• Task to complete: Look through the entries below and extract exactly the lines from the one containing "## monoclinic thorium" through the one containing "Calculations on non-crystalline", ends included.

[Stored data entries]
========
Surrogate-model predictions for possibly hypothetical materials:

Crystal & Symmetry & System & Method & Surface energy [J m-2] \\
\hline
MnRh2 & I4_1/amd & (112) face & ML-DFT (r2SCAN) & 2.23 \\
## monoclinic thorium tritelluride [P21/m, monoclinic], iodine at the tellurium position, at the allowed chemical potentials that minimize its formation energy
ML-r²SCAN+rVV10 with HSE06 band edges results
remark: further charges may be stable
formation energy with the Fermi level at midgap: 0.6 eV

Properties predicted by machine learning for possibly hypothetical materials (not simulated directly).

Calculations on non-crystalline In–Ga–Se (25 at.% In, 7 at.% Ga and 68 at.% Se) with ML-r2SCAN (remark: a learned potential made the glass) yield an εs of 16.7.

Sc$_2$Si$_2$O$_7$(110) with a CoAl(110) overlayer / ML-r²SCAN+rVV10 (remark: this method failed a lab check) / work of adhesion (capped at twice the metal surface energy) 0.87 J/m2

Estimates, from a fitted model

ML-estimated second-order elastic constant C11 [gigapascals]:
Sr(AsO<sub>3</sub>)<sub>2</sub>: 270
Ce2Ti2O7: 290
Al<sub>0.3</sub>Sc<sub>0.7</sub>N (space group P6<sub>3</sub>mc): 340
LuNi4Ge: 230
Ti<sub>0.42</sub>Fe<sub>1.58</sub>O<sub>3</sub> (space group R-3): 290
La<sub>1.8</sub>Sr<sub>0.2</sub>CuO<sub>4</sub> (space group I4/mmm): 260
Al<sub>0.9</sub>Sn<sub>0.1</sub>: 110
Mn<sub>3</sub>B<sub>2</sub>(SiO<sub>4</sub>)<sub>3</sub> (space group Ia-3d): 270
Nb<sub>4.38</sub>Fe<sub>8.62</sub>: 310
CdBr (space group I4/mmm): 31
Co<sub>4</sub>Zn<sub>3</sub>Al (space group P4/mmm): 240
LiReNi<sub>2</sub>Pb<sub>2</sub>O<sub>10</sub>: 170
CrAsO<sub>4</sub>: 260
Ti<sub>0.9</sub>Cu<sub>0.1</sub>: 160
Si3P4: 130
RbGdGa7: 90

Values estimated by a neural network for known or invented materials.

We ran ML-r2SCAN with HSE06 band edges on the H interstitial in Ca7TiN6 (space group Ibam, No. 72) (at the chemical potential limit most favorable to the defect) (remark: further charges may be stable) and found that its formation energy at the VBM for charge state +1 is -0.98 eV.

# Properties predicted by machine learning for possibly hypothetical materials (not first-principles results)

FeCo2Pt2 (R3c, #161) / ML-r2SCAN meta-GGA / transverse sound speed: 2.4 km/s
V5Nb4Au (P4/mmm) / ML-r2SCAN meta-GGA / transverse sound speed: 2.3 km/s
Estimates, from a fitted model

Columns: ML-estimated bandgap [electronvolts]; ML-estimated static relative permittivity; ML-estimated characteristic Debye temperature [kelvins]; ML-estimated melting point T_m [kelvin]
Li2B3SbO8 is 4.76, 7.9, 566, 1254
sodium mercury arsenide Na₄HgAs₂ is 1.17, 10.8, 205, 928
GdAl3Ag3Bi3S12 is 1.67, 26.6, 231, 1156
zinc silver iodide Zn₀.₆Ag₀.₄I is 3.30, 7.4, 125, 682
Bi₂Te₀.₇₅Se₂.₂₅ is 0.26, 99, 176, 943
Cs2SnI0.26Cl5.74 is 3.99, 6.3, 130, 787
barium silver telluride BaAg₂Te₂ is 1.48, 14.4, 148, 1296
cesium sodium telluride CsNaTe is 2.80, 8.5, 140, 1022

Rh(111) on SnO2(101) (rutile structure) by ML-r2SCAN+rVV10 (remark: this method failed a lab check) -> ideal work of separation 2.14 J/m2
========
• Response to the task:
## monoclinic thorium tritelluride [P21/m, monoclinic], iodine at the tellurium position, at the allowed chemical potentials that minimize its formation energy
ML-r²SCAN+rVV10 with HSE06 band edges results
remark: further charges may be stable
formation energy with the Fermi level at midgap: 0.6 eV

Properties predicted by machine learning for possibly hypothetical materials (not simulated directly).

Calculations on non-crystalline In–Ga–Se (25 at.% In, 7 at.% Ga and 68 at.% Se) with ML-r2SCAN (remark: a learned potential made the glass) yield an εs of 16.7.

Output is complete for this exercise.